## ACTION ITEM:
Return the lines below exactly, starting with the line that contains "O 0.369 0.550 0.803" and stopping after the last line.
Top of EXERCISE MATERIAL
# Simulated properties of Cd5Bi6PbO18F6, polymorph F1 (part 2 of 4)

The nominal charges in Cd5Bi6PbO18F6 are Cd +2, Bi +5, Pb +2, O -2 and F -1. A structure search gave the polymorphs and their orderings their names. “The learned potential” is the interatomic potential of that search. PET-MAD and PET-OMat are open learned potentials, and are named wherever they're used. Our DFT code, like VASP, is a plane-wave DFT code. These logs supplement a report on the compound, whose other calculations supply the inputs that aren't derived here.

F1-1, one ordering of polymorph F1, as relaxed in r²SCAN+rVV10 with no U, in fractional coordinates:
P1; a 5.611, b 7.993, c 12.469, α 93.0, β 101.3, γ 92.8
Cd 0.617 0.767 0.790
Cd 0.506 0.964 0.534
Cd 0.986 0.741 0.370
Cd 0.791 0.783 0.086
Cd 0.352 0.940 0.227
Bi 0.191 0.493 0.934
Bi 0.613 0.237 0.782
Bi 0.095 0.500 0.648
Bi 0.000 0.163 0.438
Bi 0.064 0.923 0.662
Bi 0.714 0.206 0.089
Pb 0.146 0.018 0.956
O 0.763 0.012 0.720
O 0.936 0.395 0.783
O 0.832 0.186 0.935
O 0.237 0.131 0.606
O 0.230 0.972 0.382
O 0.310 0.962 0.812
O 0.369 0.550 0.803
O 0.225 0.360 0.254
O 0.857 0.929 0.491
O 0.475 0.617 0.422
O 0.023 0.040 0.116
O 0.374 0.413 0.205
O 0.867 0.695 0.671
O 0.496 0.973 0.067
O 0.942 0.785 0.929
O 0.308 0.760 0.614
O 0.354 0.252 0.955
O 0.486 0.497 0.477
F 0.650 0.757 0.245
F 0.107 0.695 0.205
F 0.737 0.243 0.555
F 0.966 0.504 0.435
F 0.604 0.541 0.021
F 0.684 0.123 0.287
Cd has 5 or 6 O/F at 2.11–2.51 Å (uncounted ones from 2.50); Bi has 3 to 6 O/F at 2.08–2.45 Å; Pb has 6 O at 2.11–2.25 Å; O–O contacts of 1.21 Å.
Bottom of EXERCISE MATERIAL
## SOLUTION BELOW:
O 0.369 0.550 0.803
O 0.225 0.360 0.254
O 0.857 0.929 0.491
O 0.475 0.617 0.422
O 0.023 0.040 0.116
O 0.374 0.413 0.205
O 0.867 0.695 0.671
O 0.496 0.973 0.067
O 0.942 0.785 0.929
O 0.308 0.760 0.614
O 0.354 0.252 0.955
O 0.486 0.497 0.477
F 0.650 0.757 0.245
F 0.107 0.695 0.205
F 0.737 0.243 0.555
F 0.966 0.504 0.435
F 0.604 0.541 0.021
F 0.684 0.123 0.287
Cd has 5 or 6 O/F at 2.11–2.51 Å (uncounted ones from 2.50); Bi has 3 to 6 O/F at 2.08–2.45 Å; Pb has 6 O at 2.11–2.25 Å; O–O contacts of 1.21 Å.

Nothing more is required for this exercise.